* [Required action]
Your answer should consist of every line in the records that holds "real".

* [Records provided]
--

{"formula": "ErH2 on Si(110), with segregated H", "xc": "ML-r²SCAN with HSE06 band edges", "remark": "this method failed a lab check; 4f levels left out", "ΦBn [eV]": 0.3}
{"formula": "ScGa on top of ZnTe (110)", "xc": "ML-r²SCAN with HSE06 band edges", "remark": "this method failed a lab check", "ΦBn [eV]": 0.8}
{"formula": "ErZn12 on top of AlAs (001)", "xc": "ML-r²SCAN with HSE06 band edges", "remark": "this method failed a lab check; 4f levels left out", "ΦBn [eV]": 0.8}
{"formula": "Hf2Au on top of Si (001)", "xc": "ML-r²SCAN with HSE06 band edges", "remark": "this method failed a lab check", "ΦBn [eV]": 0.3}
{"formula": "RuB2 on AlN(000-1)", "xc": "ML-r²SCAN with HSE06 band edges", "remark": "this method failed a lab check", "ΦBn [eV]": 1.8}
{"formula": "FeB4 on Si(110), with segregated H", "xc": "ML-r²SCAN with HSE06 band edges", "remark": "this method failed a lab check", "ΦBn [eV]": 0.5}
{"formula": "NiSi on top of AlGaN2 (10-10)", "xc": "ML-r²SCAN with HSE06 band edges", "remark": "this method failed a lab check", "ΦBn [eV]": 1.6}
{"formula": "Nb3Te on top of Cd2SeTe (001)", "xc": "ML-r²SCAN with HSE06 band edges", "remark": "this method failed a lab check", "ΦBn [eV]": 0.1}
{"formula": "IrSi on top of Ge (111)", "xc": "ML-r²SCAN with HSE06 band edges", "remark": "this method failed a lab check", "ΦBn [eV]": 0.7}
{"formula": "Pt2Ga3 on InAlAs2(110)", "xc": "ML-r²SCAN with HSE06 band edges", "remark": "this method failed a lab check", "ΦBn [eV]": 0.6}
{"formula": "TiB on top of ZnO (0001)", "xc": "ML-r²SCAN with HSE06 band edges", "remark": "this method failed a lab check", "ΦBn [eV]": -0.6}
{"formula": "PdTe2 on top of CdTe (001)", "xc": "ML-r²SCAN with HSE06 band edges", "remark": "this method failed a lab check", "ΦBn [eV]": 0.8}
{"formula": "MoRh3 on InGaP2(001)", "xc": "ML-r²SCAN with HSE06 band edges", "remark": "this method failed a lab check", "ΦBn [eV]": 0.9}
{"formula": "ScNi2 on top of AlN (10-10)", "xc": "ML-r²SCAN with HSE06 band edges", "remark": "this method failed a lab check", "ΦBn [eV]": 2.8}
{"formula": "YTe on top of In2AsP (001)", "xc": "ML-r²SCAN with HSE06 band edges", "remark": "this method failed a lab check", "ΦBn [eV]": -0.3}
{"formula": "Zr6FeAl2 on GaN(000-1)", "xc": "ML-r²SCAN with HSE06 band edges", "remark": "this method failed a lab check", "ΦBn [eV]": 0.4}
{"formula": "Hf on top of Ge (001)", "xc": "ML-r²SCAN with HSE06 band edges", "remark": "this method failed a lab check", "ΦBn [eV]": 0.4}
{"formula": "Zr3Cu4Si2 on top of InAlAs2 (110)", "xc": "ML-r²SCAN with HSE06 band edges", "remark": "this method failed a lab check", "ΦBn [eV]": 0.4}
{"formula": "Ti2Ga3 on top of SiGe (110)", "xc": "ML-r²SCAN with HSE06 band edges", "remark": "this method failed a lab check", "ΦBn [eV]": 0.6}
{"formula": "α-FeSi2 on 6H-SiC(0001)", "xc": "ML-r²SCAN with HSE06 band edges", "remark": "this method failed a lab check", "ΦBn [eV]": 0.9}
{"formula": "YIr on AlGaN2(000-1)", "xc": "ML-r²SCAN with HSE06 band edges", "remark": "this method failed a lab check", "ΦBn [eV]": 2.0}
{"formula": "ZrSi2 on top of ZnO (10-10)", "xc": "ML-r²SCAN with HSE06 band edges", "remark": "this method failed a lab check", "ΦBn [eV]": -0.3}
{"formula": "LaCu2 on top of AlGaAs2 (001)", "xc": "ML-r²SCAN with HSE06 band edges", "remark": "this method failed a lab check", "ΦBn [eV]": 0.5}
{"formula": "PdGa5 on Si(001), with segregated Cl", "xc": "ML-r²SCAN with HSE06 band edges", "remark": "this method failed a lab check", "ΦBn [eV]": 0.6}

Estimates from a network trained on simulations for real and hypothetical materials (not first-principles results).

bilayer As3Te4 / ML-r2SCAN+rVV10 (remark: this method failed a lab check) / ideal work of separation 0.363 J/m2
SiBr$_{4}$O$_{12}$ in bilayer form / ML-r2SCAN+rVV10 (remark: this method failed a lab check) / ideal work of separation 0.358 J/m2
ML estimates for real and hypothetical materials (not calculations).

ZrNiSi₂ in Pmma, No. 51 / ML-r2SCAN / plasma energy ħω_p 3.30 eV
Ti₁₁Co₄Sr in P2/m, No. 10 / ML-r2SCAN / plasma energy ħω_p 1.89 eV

--

* [Solution to this task]
Estimates from a network trained on simulations for real and hypothetical materials (not first-principles results).
ML estimates for real and hypothetical materials (not calculations).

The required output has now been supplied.